▸ **Work item**: A complete answer lists every line of the entries below where the string "atoms" appears.
--
Simulation summary

RPBE predicts that a threefold-coordinated Si atom with one dangling bond and three N neighbours, near the interface between Si3N4 and the polar faces of Al0.25Ga0.75N (1.0 Å into the amorphous Si3N4 from interface 2, the N face, (000-1), of Al0.25Ga0.75N against Si3N4, total charge 0, reaction: among the atoms of Si• + HCl, a step that breaks N-Si and Si-H and forms N-H and Si-Cl) (remark: one path at one site in one model; a more direct path may be much lower; not checked against measurements) has a forward energy barrier of 1.18 eV.

RPBE on r²SCAN geometries predicts that the CTB on (111) in platinum (Pt) (space group #225) (3% tensile strain normal to the plane, including the work done against the constant normal stress) (remark: not checked against measurements) has a planar fault energy of 95.6 mJ/m².

DFT-r2SCAN predicts that sulfur incorporated on the oxygen sublattice in c-indium oxide (net spin moment: 0 μB for charge +6, 1 μB for charge +5) (remark: it has rearranged away from the named sites; the same atoms are lower as another defect; one charge is never the lowest (negative U); an unsure charge correction; one vibration describes it poorly; such values missed their lab check) has an energy of the effective phonon mode at charge +6, 1D configuration coordinate for the +6/+5 transition of 69 meV and an energy of the effective phonon mode at charge +5, 1D configuration coordinate for the +6/+5 transition of 28 meV.

transition-state theory on optB88-vdW//r²SCAN+rVV10 predicts that tricarbonyl(trimethylenemethane)ruthenium adsorbed on amorphous MoO3 with 4.1 OH/nm² (model of the native oxide on Mo) (at a gas pressure of 10 Pa, in a 1.46 nm² simulation cell) (remark: not checked against measurements; one patch of a glass that a learned potential made) has a log10(equilibrium coverage) of the molecularly adsorbed species at 250 °C, as a fraction of sites and with reactions neglected of -5.4.

TASK on r²SCAN+rVV10 geometries gives an orthorhombic (Pca2_1) Hf0.5Zr0.5O2(111) ferroelectric capacitor with Ru(0001) electrodes at zero bias (6 cation planes thick, ordered alloy, hcp Ru strained to fit the film, abrupt single-domain model, polarization counted from cubic fluorite, with 1/2 N added for each outermost cation at its top interface, at the top electrode) (remark: the same calculation in r2SCAN+rVV10 missed its lab check; includes any change in the interface's bonding) a change in electron Schottky barrier height on polarization reversal (P away from minus toward the electrode) of -0.04 eV.

PBE0-D3(BJ)//ωB97X-D3(BJ) predicts that the gas-phase dissociative ionization e⁻ + MnMe2 → MnMe + CH3⁺ + 2 e⁻ (remark: not checked against measurements; a ground state's spin is unsure) has a thermochemical threshold at 0 K of 12.68 eV.

ωB97M-V//ωB97X-D3(BJ) gives the gas-phase dissociative ionization e⁻ + Ru(EtCp)Me(CO)2 → RuMe(CO)2 + EtCp⁺ + 2 e⁻ (remark: not checked against measurements; a ground state's spin is unsure) a thermochemical threshold at 0 K of 12.14 eV.

LAK on r²SCAN geometries predicts that an O atom (bonded to 2 In and 1 Ga; 3.63 Å from the defect) at interstitial H (charge +1; as a hydroxyl; nearest metals In at 2.5 Å, In at 2.7 Å, In at 2.7 Å, In at 2.9 Å and In at 3.0 Å) in amorphous In-Ga oxide (In:Ga = 3:1) (remark: such values missed their lab check; a learned potential made the glass; includes a lasting rearrangement of the glass) has a ¹⁷O QCC (C_Q) of 5.05 MHz.

DFT-r2SCAN gives an O atom (neighbours Ga at 1.84 Å (which has 4 O), Ga at 1.90 Å (5 O), Ga at 2.16 Å (4 O), Ga at 2.25 Å (5 O); 2.34 Å from the defect) at an O vacancy (charge +1; the missing O was bonded to 1 In, 2 Ga and 1 Zn; nearest metals Ga at 1.8 Å, Ga at 2.3 Å, In at 2.3 Å, Zn at 2.8 Å and Ga at 3.4 Å) in a-InGaZnO (In:Ga:Zn = 2:3:1) (remark: a learned potential made the glass; this form is never the stable one in HSE06) a s-orbital spin population in the atom's PAW sphere of 0.005 electrons and an α minus β p-electron population in the atom's PAW sphere of 0.043 electrons.

rev-vdW-DF2 predicts that the reaction Rh(C2H4)2(acac)* + H* → Rh(C2H4)2* + Hacac* on Rh(111) (Hacac: acetylacetone (enol), acac: acetylacetonate) (remark: this method puts whole depositions too far uphill) has a ΔE of reaction with adsorbates at infinite separation of 0.11 eV.

DFT-r2SCAN gives AlC3Y3 (space group #51) (geometry optimized at the r²SCAN level, axis convention b < a < c) (remark: without dispersion, so weakly bound layers or chains may lie too far apart) a ρλ along the a axis at constant λ of 20.3 ×10⁻¹⁶ Ω m², a ρ₀λ product along b (constant mean free path approximation) of 19.5 ×10⁻¹⁶ Ω m², a c-axis ρ₀λ figure of merit in the constant-mean-free-path approximation of 45.8 ×10⁻¹⁶ Ω m² and a ρ_0λ from the directionally averaged conductivity in the constant-mean-free-path approximation of 24.5 ×10⁻¹⁶ Ω m².

B2GP-PLYP-D3(BJ)//ωB97X-D3(BJ) gives the dissociation of CF2 into CF and F in the gas phase (remark: not checked against measurements) an energy required to break the bond at T = 0 K of 5.19 eV.

optB88-vdW//rev-vdW-DF2 predicts that the decomposition of adsorbed AlH(N(CH3)3) to adsorbed Al(N(CH3)3) and an adsorbed hydrogen atom on the Al/Rh-terminated (110) surface of RhAl (remark: the same calculation in rev-vdW-DF2 missed its lab check) has an E_a from the adsorbed reactant of 0.05 eV.

DD-PBE0 on HSE06 geometries gives C on O's site next to N on O's site in α-Al2O3 (space group R-3c) (charge +1, spin 1, about C1 symmetry) (remark: such values missed their lab check; the ground state is unsure; not corrected for spin contamination; values under 150 MHz may be the supercell's) a D_SS of 14247 MHz and an unsigned ZFS E value (electron spin dipolar term only) of 82 MHz.

rev-vdW-DF2 predicts that atomic oxygen adsorbed on the Ru(0001) surface with 1.9 preadsorbed acetylacetonate ligands per nm² (1.59 nm² cell, acac: acetylacetonate) has a shortest O–Ru bond length between adsorbate and surface of 2.00 Å.

harmonic transition-state theory on rev-vdW-DF2 gives MoBr4* → MoBr3* + Br* on Mo(110) (remark: this method missed its lab check on barriers; the path may rise further; it probably has a faster way to split; only an estimate, as no saddle converged; a reactant or product has no intact minimum; further bonds break past the saddle) a decadic logarithm of the forward rate coefficient in s⁻¹ at 200 °C of 12.1, a decadic logarithm of the forward rate coefficient in s⁻¹ at 300 °C of 12.1, a decadic logarithm of the forward rate coefficient in s⁻¹ at 400 °C of 12.1 and a common logarithm of the reaction probability per molecule striking the surface from the gas at 300 °C of 0.0.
--
▸ **Result of the task**:
RPBE predicts that a threefold-coordinated Si atom with one dangling bond and three N neighbours, near the interface between Si3N4 and the polar faces of Al0.25Ga0.75N (1.0 Å into the amorphous Si3N4 from interface 2, the N face, (000-1), of Al0.25Ga0.75N against Si3N4, total charge 0, reaction: among the atoms of Si• + HCl, a step that breaks N-Si and Si-H and forms N-H and Si-Cl) (remark: one path at one site in one model; a more direct path may be much lower; not checked against measurements) has a forward energy barrier of 1.18 eV.
DFT-r2SCAN predicts that sulfur incorporated on the oxygen sublattice in c-indium oxide (net spin moment: 0 μB for charge +6, 1 μB for charge +5) (remark: it has rearranged away from the named sites; the same atoms are lower as another defect; one charge is never the lowest (negative U); an unsure charge correction; one vibration describes it poorly; such values missed their lab check) has an energy of the effective phonon mode at charge +6, 1D configuration coordinate for the +6/+5 transition of 69 meV and an energy of the effective phonon mode at charge +5, 1D configuration coordinate for the +6/+5 transition of 28 meV.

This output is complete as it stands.